▶ [Instructions for the task]:
Type out the data again, word for word and in full.

(Collected data entries)
___

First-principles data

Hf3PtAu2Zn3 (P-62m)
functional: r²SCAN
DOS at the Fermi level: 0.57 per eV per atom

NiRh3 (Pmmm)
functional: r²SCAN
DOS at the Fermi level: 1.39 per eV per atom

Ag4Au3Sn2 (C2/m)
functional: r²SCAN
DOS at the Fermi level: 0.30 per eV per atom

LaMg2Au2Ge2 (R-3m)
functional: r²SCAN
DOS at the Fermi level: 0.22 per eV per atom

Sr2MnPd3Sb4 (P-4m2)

___

▶ [Result for this task]:
First-principles data

Hf3PtAu2Zn3 (P-62m)
functional: r²SCAN
DOS at the Fermi level: 0.57 per eV per atom

NiRh3 (Pmmm)
functional: r²SCAN
DOS at the Fermi level: 1.39 per eV per atom

Ag4Au3Sn2 (C2/m)
functional: r²SCAN
DOS at the Fermi level: 0.30 per eV per atom

LaMg2Au2Ge2 (R-3m)
functional: r²SCAN
DOS at the Fermi level: 0.22 per eV per atom

Sr2MnPd3Sb4 (P-4m2)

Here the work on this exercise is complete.